### The task
Transcribe all of the data exactly, leaving nothing out.

** Opening Supplied entries block **

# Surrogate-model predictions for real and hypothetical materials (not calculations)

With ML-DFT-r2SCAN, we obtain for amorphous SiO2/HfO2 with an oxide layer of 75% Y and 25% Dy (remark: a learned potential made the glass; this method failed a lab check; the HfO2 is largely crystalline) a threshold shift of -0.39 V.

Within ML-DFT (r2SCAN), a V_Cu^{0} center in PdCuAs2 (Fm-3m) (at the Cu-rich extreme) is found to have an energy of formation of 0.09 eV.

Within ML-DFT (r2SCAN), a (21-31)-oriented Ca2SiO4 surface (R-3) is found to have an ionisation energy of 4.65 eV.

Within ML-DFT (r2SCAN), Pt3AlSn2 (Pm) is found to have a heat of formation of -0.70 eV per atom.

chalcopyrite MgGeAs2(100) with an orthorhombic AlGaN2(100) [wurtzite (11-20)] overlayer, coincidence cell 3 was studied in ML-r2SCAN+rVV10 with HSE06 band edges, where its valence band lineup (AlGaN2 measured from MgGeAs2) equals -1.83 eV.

** Closing Supplied entries block **

### Problem solution
# Surrogate-model predictions for real and hypothetical materials (not calculations)

With ML-DFT-r2SCAN, we obtain for amorphous SiO2/HfO2 with an oxide layer of 75% Y and 25% Dy (remark: a learned potential made the glass; this method failed a lab check; the HfO2 is largely crystalline) a threshold shift of -0.39 V.

Within ML-DFT (r2SCAN), a V_Cu^{0} center in PdCuAs2 (Fm-3m) (at the Cu-rich extreme) is found to have an energy of formation of 0.09 eV.

Within ML-DFT (r2SCAN), a (21-31)-oriented Ca2SiO4 surface (R-3) is found to have an ionisation energy of 4.65 eV.

Within ML-DFT (r2SCAN), Pt3AlSn2 (Pm) is found to have a heat of formation of -0.70 eV per atom.

chalcopyrite MgGeAs2(100) with an orthorhombic AlGaN2(100) [wurtzite (11-20)] overlayer, coincidence cell 3 was studied in ML-r2SCAN+rVV10 with HSE06 band edges, where its valence band lineup (AlGaN2 measured from MgGeAs2) equals -1.83 eV.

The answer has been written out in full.